• Task item: The complete listing should be restated exactly.

• Supplied information:
O/Ni(1 ML)/Cu(111) (ε = +3%) was studied in BEEF-vdW (Quantum ESPRESSO, free layers: 2, k points: 12, layers: 4), where its energy of adsorption of additional oxygen from 1/2 up to 1 monolayer coverage equals -0.52 eV.
Within r2SCAN (our DFT code, four layers), atomic oxygen on a Pt monolayer on Pd/Pt(111) at a strain of +4% is found to have an energy of adsorption of additional oxygen from 1/2 up to 1 monolayer coverage of -0.04 eV.
O/Co(1 ML)/Ir(111) (ε = -4.8%) was studied in RPA (GPAW, free layers: 2, layers: 4), where its energy of adsorption of additional oxygen from 1/2 up to 1 monolayer coverage equals -1.19 eV.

• Task answer:
O/Ni(1 ML)/Cu(111) (ε = +3%) was studied in BEEF-vdW (Quantum ESPRESSO, free layers: 2, k points: 12, layers: 4), where its energy of adsorption of additional oxygen from 1/2 up to 1 monolayer coverage equals -0.52 eV.
Within r2SCAN (our DFT code, four layers), atomic oxygen on a Pt monolayer on Pd/Pt(111) at a strain of +4% is found to have an energy of adsorption of additional oxygen from 1/2 up to 1 monolayer coverage of -0.04 eV.
O/Co(1 ML)/Ir(111) (ε = -4.8%) was studied in RPA (GPAW, free layers: 2, layers: 4), where its energy of adsorption of additional oxygen from 1/2 up to 1 monolayer coverage equals -1.19 eV.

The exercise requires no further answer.